WORK REQUIRED >> Take the entries below and return them unchanged.

┄┄┄┄┄┄┄┄┄┄

Simulation summary

With r²SCAN+rVV10, we obtain for RbUO3I in P21/m an energy above hull of 0.0 meV/atom, a cohesive energy of 5.55 eV/atom, a density of 5.93 g/cm³ and a formation energy with spin-orbit coupling of -2.769 eV/atom.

DFT results

## tetragonal Ru2GaGe in P4/mmm, no. 123
r2SCAN results
Ru 4d partial density of states at the Fermi level per eV per Ru atom: 0.82
Ga 4s partial density of states at the Fermi level per eV per Ga atom: 0.040
Ga 4p partial density of states at the Fermi level per eV per Ga atom: 0.11
Ge 4s partial density of states at the Fermi level per eV per Ge atom: 0.063
Ge 4p partial density of states at the Fermi level per eV per Ge atom: 0.10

CuCr₂O₄ (I4₁/amd), start: r²SCAN+U / G₀W₀@r2SCAN+U with spin-orbit coupling / band gap by G0W0 from r2SCAN+U with spin-orbit coupling: 1.51 eV / splitting of the conduction edge between the spins by G0W0 from r2SCAN+U with spin-orbit coupling: 1.68 eV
Computed values

VScB4 in P6/mmm by GGA-PBEsol → lowest optical-branch frequency at the BZ center (negative for an imaginary mode) 278.6 cm-1, phonon-limited in-plane resistivity ρab at room temperature 8.398 μΩ-cm, phonon-limited electrical resistivity ρc at room temperature 17.73 μΩ-cm, electron-phonon coupling constant λ 0.194, electron MFP at room temperature 19.43 nm
MgTi2O5 (magnesium dititanate) in Cmcm by GGA-PBEsol → lowest optical-branch frequency at the BZ center (negative for an imaginary mode) 85.77 cm-1
In2Sr2Si2PN5 in P1 by GGA-PBEsol → lowest optical-branch frequency at the BZ center (negative for an imaginary mode) 83.50 cm-1, average high-frequency dielectric constant 6.689, direction-averaged n(0) 2.586
AgAuYMg in F-43m by LDA → lowest optical-branch frequency at the BZ center (negative for an imaginary mode) 68.75 cm-1
BeSe (beryllium selenide) in P4/nmm, uniaxial strain ∥ [100]: +1% by rVV10 → lowest optical-branch frequency at the BZ center (negative for an imaginary mode) 123.9 cm-1
Ag2Rb2SeTe in P-6m2 by HSE06 → lowest optical-branch frequency at the BZ center (negative for an imaginary mode) 36.77 cm-1
SrMgPd6 in P4/mmm by PET-MAD-S 1.6 (machine-learned potential) → lowest optical-branch frequency at the BZ center (negative for an imaginary mode) 57.20 cm-1
In6P2As3Sb in P-4m2 by GFN1-xTB (tight binding) → lowest optical-branch frequency at the BZ center (negative for an imaginary mode) -26.73 cm-1
VWMoRu in F-43m by LDA → lowest optical-branch frequency at the BZ center (negative for an imaginary mode) 135.1 cm-1
Fe3VZr2 in R-3m, pressure: 8 GPa by MACE-MPA-0 (machine-learned potential) → lowest optical-branch frequency at the BZ center (negative for an imaginary mode) 130.7 cm-1
SnMg2GeP4 in I-4 by PET-OMAD-S (machine-learned potential) → lowest optical-branch frequency at the BZ center (negative for an imaginary mode) 85.14 cm-1
GaNaSe2 in P-3m1 by PET-OMat-S (machine-learned potential) → lowest optical-branch frequency at the BZ center (negative for an imaginary mode) 97.50 cm-1, average lattice thermal conductivity at room temperature 1.406 W m-1 K-1, lattice thermal conductivity perpendicular to the c axis at room temperature 1.564 W m-1 K-1, lattice thermal conductivity parallel to c (300 K) 1.090 W m-1 K-1, average lattice thermal conductivity of the isotopically pure crystal at room temperature 1.410 W m-1 K-1
Ti3Ge in Pm-3n by r²SCAN → lowest optical-branch frequency at the BZ center (negative for an imaginary mode) 136.2 cm-1
GaHf2Sb3 in P-4m2, pressure: 1.5 GPa by HSE06 → lowest optical-branch frequency at the BZ center (negative for an imaginary mode) 80.72 cm-1
InZn2AgO4 in I-42m, uniaxial strain ∥ [110]: -3% by r²SCAN → lowest optical-branch frequency at the BZ center (negative for an imaginary mode) 46.75 cm-1
PdTl2O2 in Cmc2_1 by GGA-PBEsol → lowest optical-branch frequency at the BZ center (negative for an imaginary mode) 13.54 cm-1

┄┄┄┄┄┄┄┄┄┄

RESULT OF THIS EXERCISE >>
Simulation summary

With r²SCAN+rVV10, we obtain for RbUO3I in P21/m an energy above hull of 0.0 meV/atom, a cohesive energy of 5.55 eV/atom, a density of 5.93 g/cm³ and a formation energy with spin-orbit coupling of -2.769 eV/atom.

DFT results

## tetragonal Ru2GaGe in P4/mmm, no. 123
r2SCAN results
Ru 4d partial density of states at the Fermi level per eV per Ru atom: 0.82
Ga 4s partial density of states at the Fermi level per eV per Ga atom: 0.040
Ga 4p partial density of states at the Fermi level per eV per Ga atom: 0.11
Ge 4s partial density of states at the Fermi level per eV per Ge atom: 0.063
Ge 4p partial density of states at the Fermi level per eV per Ge atom: 0.10

CuCr₂O₄ (I4₁/amd), start: r²SCAN+U / G₀W₀@r2SCAN+U with spin-orbit coupling / band gap by G0W0 from r2SCAN+U with spin-orbit coupling: 1.51 eV / splitting of the conduction edge between the spins by G0W0 from r2SCAN+U with spin-orbit coupling: 1.68 eV
Computed values

VScB4 in P6/mmm by GGA-PBEsol → lowest optical-branch frequency at the BZ center (negative for an imaginary mode) 278.6 cm-1, phonon-limited in-plane resistivity ρab at room temperature 8.398 μΩ-cm, phonon-limited electrical resistivity ρc at room temperature 17.73 μΩ-cm, electron-phonon coupling constant λ 0.194, electron MFP at room temperature 19.43 nm
MgTi2O5 (magnesium dititanate) in Cmcm by GGA-PBEsol → lowest optical-branch frequency at the BZ center (negative for an imaginary mode) 85.77 cm-1
In2Sr2Si2PN5 in P1 by GGA-PBEsol → lowest optical-branch frequency at the BZ center (negative for an imaginary mode) 83.50 cm-1, average high-frequency dielectric constant 6.689, direction-averaged n(0) 2.586
AgAuYMg in F-43m by LDA → lowest optical-branch frequency at the BZ center (negative for an imaginary mode) 68.75 cm-1
BeSe (beryllium selenide) in P4/nmm, uniaxial strain ∥ [100]: +1% by rVV10 → lowest optical-branch frequency at the BZ center (negative for an imaginary mode) 123.9 cm-1
Ag2Rb2SeTe in P-6m2 by HSE06 → lowest optical-branch frequency at the BZ center (negative for an imaginary mode) 36.77 cm-1
SrMgPd6 in P4/mmm by PET-MAD-S 1.6 (machine-learned potential) → lowest optical-branch frequency at the BZ center (negative for an imaginary mode) 57.20 cm-1
In6P2As3Sb in P-4m2 by GFN1-xTB (tight binding) → lowest optical-branch frequency at the BZ center (negative for an imaginary mode) -26.73 cm-1
VWMoRu in F-43m by LDA → lowest optical-branch frequency at the BZ center (negative for an imaginary mode) 135.1 cm-1
Fe3VZr2 in R-3m, pressure: 8 GPa by MACE-MPA-0 (machine-learned potential) → lowest optical-branch frequency at the BZ center (negative for an imaginary mode) 130.7 cm-1
SnMg2GeP4 in I-4 by PET-OMAD-S (machine-learned potential) → lowest optical-branch frequency at the BZ center (negative for an imaginary mode) 85.14 cm-1
GaNaSe2 in P-3m1 by PET-OMat-S (machine-learned potential) → lowest optical-branch frequency at the BZ center (negative for an imaginary mode) 97.50 cm-1, average lattice thermal conductivity at room temperature 1.406 W m-1 K-1, lattice thermal conductivity perpendicular to the c axis at room temperature 1.564 W m-1 K-1, lattice thermal conductivity parallel to c (300 K) 1.090 W m-1 K-1, average lattice thermal conductivity of the isotopically pure crystal at room temperature 1.410 W m-1 K-1
Ti3Ge in Pm-3n by r²SCAN → lowest optical-branch frequency at the BZ center (negative for an imaginary mode) 136.2 cm-1
GaHf2Sb3 in P-4m2, pressure: 1.5 GPa by HSE06 → lowest optical-branch frequency at the BZ center (negative for an imaginary mode) 80.72 cm-1
InZn2AgO4 in I-42m, uniaxial strain ∥ [110]: -3% by r²SCAN → lowest optical-branch frequency at the BZ center (negative for an imaginary mode) 46.75 cm-1
PdTl2O2 in Cmc2_1 by GGA-PBEsol → lowest optical-branch frequency at the BZ center (negative for an imaginary mode) 13.54 cm-1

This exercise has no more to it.